DIRECTIONS FOR THIS TASK:
Output the records that follow, keeping every line exactly as it is.

═════ INFORMATION

Relaxed crystal structures

Ba2YAlO5 (P21/m), relaxed in r2SCAN:
{"group": "P2_1/m", "cell": {"a": 7.424, "b": 6.045, "c": 7.249, "beta": 117.26}, "sites": [["Ba", "2e", 0.362, 0.75, 0.1595], ["Ba", "2e", 0.8836, 0.75, 0.6289], ["Y", "2e", 0.1408, 0.25, 0.8913], ["Al", "2e", 0.3386, 0.75, 0.6695], ["O", "2a", 0, 0, 0], ["O", "4f", 0.2718, 0.5123, 0.7681], ["O", "2e", 0.3983, 0.25, 0.2451], ["O", "2e", 0.8255, 0.25, 0.5995]]}

Ba2YAlO5 (P21/c), relaxed in r2SCAN:
{"group": "P2_1/c", "cell": {"a": 7.656, "b": 6.027, "c": 14.534, "beta": 120.28}, "sites": [["Ba", "4e", 0.6341, 0.7558, 0.6504], ["Ba", "4e", 0.1196, 0.754, 0.623], ["Y", "4e", 0.8602, 0.2505, 0.126], ["Al", "4e", 0.6635, 0.7598, 0.9181], ["O", "4e", 0.9815, 0.9658, 0.2331], ["O", "4e", 0.7405, 0.5439, 0.0141], ["O", "4e", 0.7177, 0.0198, 0.9841], ["O", "4e", 0.5992, 0.2396, 0.6708], ["O", "4e", 0.1725, 0.239, 0.6343]]}

Cs2YAlO4 (Pca21), relaxed in r2SCAN:
{"group": "Pca2_1", "cell": {"a": 12.247, "b": 6.079, "c": 17.289}, "sites": [["Cs", "4a", 0.003, 0.5053, 0.063], ["Cs", "4a", 0.2555, 0.5445, 0.1877], ["Cs", "4a", 0.992, 0.0035, 0.9367], ["Cs", "4a", 0.74, 0.946, 0.8141], ["Y", "4a", 0.0069, 0.0039, 0.1883], ["Y", "4a", 0.7433, 0.4647, 0.9389], ["Al", "4a", 0.2621, 0.0316, 0.064], ["Al", "4a", 0.9974, 0.4963, 0.8123], ["O", "4a", 0.2823, 0.3, 0.026], ["O", "4a", 0.7187, 0.1486, 0.9891], ["O", "4a", 0.3884, 0.9311, 0.101], ["O", "4a", 0.5961, 0.5643, 0.8844], ["O", "4a", 0.1659, 0.0406, 0.1407], ["O", "4a", 0.8654, 0.454, 0.8518], ["O", "4a", 0.9863, 0.2274, 0.2814], ["O", "4a", 0.0169, 0.32, 0.7315]]}

Y3BiAl2O9 (P21/c), relaxed in r2SCAN:
{"group": "P2_1/c", "cell": {"a": 7.452, "b": 10.507, "c": 11.264, "beta": 108.71}, "sites": [["Y", "4e", 0.5265, 0.1081, 0.7864], ["Y", "4e", 0.0253, 0.0946, 0.8074], ["Y", "4e", 0.3439, 0.1292, 0.4416], ["Bi", "4e", 0.8385, 0.1239, 0.4198], ["Al", "4e", 0.2181, 0.1778, 0.1306], ["Al", "4e", 0.6518, 0.1762, 0.1163], ["O", "4e", 0.7893, 0.2322, 0.7432], ["O", "4e", 0.2281, 0.2408, 0.7693], ["O", "4e", 0.2067, 0.0147, 0.1476], ["O", "4e", 0.0772, 0.2337, 0.9832], ["O", "4e", 0.4335, 0.2358, 0.1207], ["O", "4e", 0.6305, 0.2298, 0.9642], ["O", "4e", 0.692, 0.0158, 0.1556], ["O", "4e", 0.0887, 0.9928, 0.39], ["O", "4e", 0.5462, 0.0024, 0.3894]]}

Ba4Y3AgAl4O15 (P63mc), relaxed in r2SCAN:
{"group": "P6_3mc", "cell": {"a": 11.357, "c": 6.723}, "sites": [["Ag", "2a", 0, 0, 0.843], ["Ba", "2b", "1/3", "2/3", 0.4648], ["Ba", "6c", 0.1591, 0.8409, 0.1574], ["Y", "6c", 0.4806, 0.5194, 0.8389], ["Al", "2b", "1/3", "2/3", 0.0103], ["Al", "6c", 0.1857, 0.8143, 0.662], ["O", "12d", 0.6675, 0.0714, 0.0313], ["O", "6c", 0.2531, 0.7469, 0.836], ["O", "6c", 0.418, 0.582, 0.1523], ["O", "6c", 0.8909, 0.1091, 0.2829]]}

Ba4Y3AgAl4O15 (P3m1), relaxed in r2SCAN:
{"group": "P3m1", "cell": {"a": 11.354, "c": 6.726}, "sites": [["Ag", "1a", 0, 0, 0.8716], ["Ag", "1a", 0, 0, 0.3127], ["Ba", "1b", "1/3", "2/3", 0.4659], ["Ba", "1c", "2/3", "1/3", 0.9636], ["Ba", "3d", 0.1606, 0.8394, 0.1577], ["Ba", "3d", 0.8424, 0.1576, 0.6569], ["Y", "3d", 0.4808, 0.5192, 0.8383], ["Y", "3d", 0.5197, 0.4803, 0.3396], ["Al", "1b", "1/3", "2/3", 0.0106], ["Al", "1c", "2/3", "1/3", 0.5101], ["Al", "3d", 0.1854, 0.8146, 0.6628], ["Al", "3d", 0.8141, 0.1859, 0.1611], ["O", "6e", 0.6673, 0.0713, 0.0309], ["O", "6e", 0.3323, 0.9284, 0.5316], ["O", "3d", 0.253, 0.747, 0.8364], ["O", "3d", 0.7469, 0.2531, 0.3355], ["O", "3d", 0.418, 0.582, 0.1527], ["O", "3d", 0.5819, 0.4181, 0.6518], ["O", "3d", 0.8905, 0.1095, 0.2832], ["O", "3d", 0.1083, 0.8917, 0.7817]]}

Ba4Y3AgAl4O15 (Cmc21), relaxed in r2SCAN:
{"group": "Cmc2_1", "cell": {"a": 11.304, "b": 19.547, "c": 6.782}, "sites": [["Ba", "4a", 0, 0.0241, 0], ["Ba", "4a", 0, 0.3336, 0.4596], ["Ag", "4a", 0, 0.1884, 0.1629], ["Ba", "8b", 0.2492, 0.9162, 0.1444], ["Y", "4a", 0, 0.4808, 0.8261], ["Y", "8b", 0.7191, 0.7573, 0.8319], ["Al", "4a", 0, 0.332, -0.0012], ["Al", "4a", 0, 0.1835, 0.6425], ["Al", "8b", 0.2731, 0.9088, 0.6536], ["O", "8b", 0.3658, 0.2924, 0.0303], ["O", "8b", 0.274, 0.6608, 0.012], ["O", "8b", 0.3701, 0.0365, 0.0221], ["O", "4a", 0, 0.2492, 0.83], ["O", "8b", 0.3766, 0.8714, 0.8209], ["O", "4a", 0, 0.4176, 0.135], ["O", "8b", 0.6268, 0.7925, 0.144], ["O", "4a", 0, 0.9026, 0.1949], ["O", "8b", 0.8352, 0.0436, 0.2715]]}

══════════

EXERCISE OUTPUT:
Relaxed crystal structures

Ba2YAlO5 (P21/m), relaxed in r2SCAN:
{"group": "P2_1/m", "cell": {"a": 7.424, "b": 6.045, "c": 7.249, "beta": 117.26}, "sites": [["Ba", "2e", 0.362, 0.75, 0.1595], ["Ba", "2e", 0.8836, 0.75, 0.6289], ["Y", "2e", 0.1408, 0.25, 0.8913], ["Al", "2e", 0.3386, 0.75, 0.6695], ["O", "2a", 0, 0, 0], ["O", "4f", 0.2718, 0.5123, 0.7681], ["O", "2e", 0.3983, 0.25, 0.2451], ["O", "2e", 0.8255, 0.25, 0.5995]]}

Ba2YAlO5 (P21/c), relaxed in r2SCAN:
{"group": "P2_1/c", "cell": {"a": 7.656, "b": 6.027, "c": 14.534, "beta": 120.28}, "sites": [["Ba", "4e", 0.6341, 0.7558, 0.6504], ["Ba", "4e", 0.1196, 0.754, 0.623], ["Y", "4e", 0.8602, 0.2505, 0.126], ["Al", "4e", 0.6635, 0.7598, 0.9181], ["O", "4e", 0.9815, 0.9658, 0.2331], ["O", "4e", 0.7405, 0.5439, 0.0141], ["O", "4e", 0.7177, 0.0198, 0.9841], ["O", "4e", 0.5992, 0.2396, 0.6708], ["O", "4e", 0.1725, 0.239, 0.6343]]}

Cs2YAlO4 (Pca21), relaxed in r2SCAN:
{"group": "Pca2_1", "cell": {"a": 12.247, "b": 6.079, "c": 17.289}, "sites": [["Cs", "4a", 0.003, 0.5053, 0.063], ["Cs", "4a", 0.2555, 0.5445, 0.1877], ["Cs", "4a", 0.992, 0.0035, 0.9367], ["Cs", "4a", 0.74, 0.946, 0.8141], ["Y", "4a", 0.0069, 0.0039, 0.1883], ["Y", "4a", 0.7433, 0.4647, 0.9389], ["Al", "4a", 0.2621, 0.0316, 0.064], ["Al", "4a", 0.9974, 0.4963, 0.8123], ["O", "4a", 0.2823, 0.3, 0.026], ["O", "4a", 0.7187, 0.1486, 0.9891], ["O", "4a", 0.3884, 0.9311, 0.101], ["O", "4a", 0.5961, 0.5643, 0.8844], ["O", "4a", 0.1659, 0.0406, 0.1407], ["O", "4a", 0.8654, 0.454, 0.8518], ["O", "4a", 0.9863, 0.2274, 0.2814], ["O", "4a", 0.0169, 0.32, 0.7315]]}

Y3BiAl2O9 (P21/c), relaxed in r2SCAN:
{"group": "P2_1/c", "cell": {"a": 7.452, "b": 10.507, "c": 11.264, "beta": 108.71}, "sites": [["Y", "4e", 0.5265, 0.1081, 0.7864], ["Y", "4e", 0.0253, 0.0946, 0.8074], ["Y", "4e", 0.3439, 0.1292, 0.4416], ["Bi", "4e", 0.8385, 0.1239, 0.4198], ["Al", "4e", 0.2181, 0.1778, 0.1306], ["Al", "4e", 0.6518, 0.1762, 0.1163], ["O", "4e", 0.7893, 0.2322, 0.7432], ["O", "4e", 0.2281, 0.2408, 0.7693], ["O", "4e", 0.2067, 0.0147, 0.1476], ["O", "4e", 0.0772, 0.2337, 0.9832], ["O", "4e", 0.4335, 0.2358, 0.1207], ["O", "4e", 0.6305, 0.2298, 0.9642], ["O", "4e", 0.692, 0.0158, 0.1556], ["O", "4e", 0.0887, 0.9928, 0.39], ["O", "4e", 0.5462, 0.0024, 0.3894]]}

Ba4Y3AgAl4O15 (P63mc), relaxed in r2SCAN:
{"group": "P6_3mc", "cell": {"a": 11.357, "c": 6.723}, "sites": [["Ag", "2a", 0, 0, 0.843], ["Ba", "2b", "1/3", "2/3", 0.4648], ["Ba", "6c", 0.1591, 0.8409, 0.1574], ["Y", "6c", 0.4806, 0.5194, 0.8389], ["Al", "2b", "1/3", "2/3", 0.0103], ["Al", "6c", 0.1857, 0.8143, 0.662], ["O", "12d", 0.6675, 0.0714, 0.0313], ["O", "6c", 0.2531, 0.7469, 0.836], ["O", "6c", 0.418, 0.582, 0.1523], ["O", "6c", 0.8909, 0.1091, 0.2829]]}

Ba4Y3AgAl4O15 (P3m1), relaxed in r2SCAN:
{"group": "P3m1", "cell": {"a": 11.354, "c": 6.726}, "sites": [["Ag", "1a", 0, 0, 0.8716], ["Ag", "1a", 0, 0, 0.3127], ["Ba", "1b", "1/3", "2/3", 0.4659], ["Ba", "1c", "2/3", "1/3", 0.9636], ["Ba", "3d", 0.1606, 0.8394, 0.1577], ["Ba", "3d", 0.8424, 0.1576, 0.6569], ["Y", "3d", 0.4808, 0.5192, 0.8383], ["Y", "3d", 0.5197, 0.4803, 0.3396], ["Al", "1b", "1/3", "2/3", 0.0106], ["Al", "1c", "2/3", "1/3", 0.5101], ["Al", "3d", 0.1854, 0.8146, 0.6628], ["Al", "3d", 0.8141, 0.1859, 0.1611], ["O", "6e", 0.6673, 0.0713, 0.0309], ["O", "6e", 0.3323, 0.9284, 0.5316], ["O", "3d", 0.253, 0.747, 0.8364], ["O", "3d", 0.7469, 0.2531, 0.3355], ["O", "3d", 0.418, 0.582, 0.1527], ["O", "3d", 0.5819, 0.4181, 0.6518], ["O", "3d", 0.8905, 0.1095, 0.2832], ["O", "3d", 0.1083, 0.8917, 0.7817]]}

Ba4Y3AgAl4O15 (Cmc21), relaxed in r2SCAN:
{"group": "Cmc2_1", "cell": {"a": 11.304, "b": 19.547, "c": 6.782}, "sites": [["Ba", "4a", 0, 0.0241, 0], ["Ba", "4a", 0, 0.3336, 0.4596], ["Ag", "4a", 0, 0.1884, 0.1629], ["Ba", "8b", 0.2492, 0.9162, 0.1444], ["Y", "4a", 0, 0.4808, 0.8261], ["Y", "8b", 0.7191, 0.7573, 0.8319], ["Al", "4a", 0, 0.332, -0.0012], ["Al", "4a", 0, 0.1835, 0.6425], ["Al", "8b", 0.2731, 0.9088, 0.6536], ["O", "8b", 0.3658, 0.2924, 0.0303], ["O", "8b", 0.274, 0.6608, 0.012], ["O", "8b", 0.3701, 0.0365, 0.0221], ["O", "4a", 0, 0.2492, 0.83], ["O", "8b", 0.3766, 0.8714, 0.8209], ["O", "4a", 0, 0.4176, 0.135], ["O", "8b", 0.6268, 0.7925, 0.144], ["O", "4a", 0, 0.9026, 0.1949], ["O", "8b", 0.8352, 0.0436, 0.2715]]}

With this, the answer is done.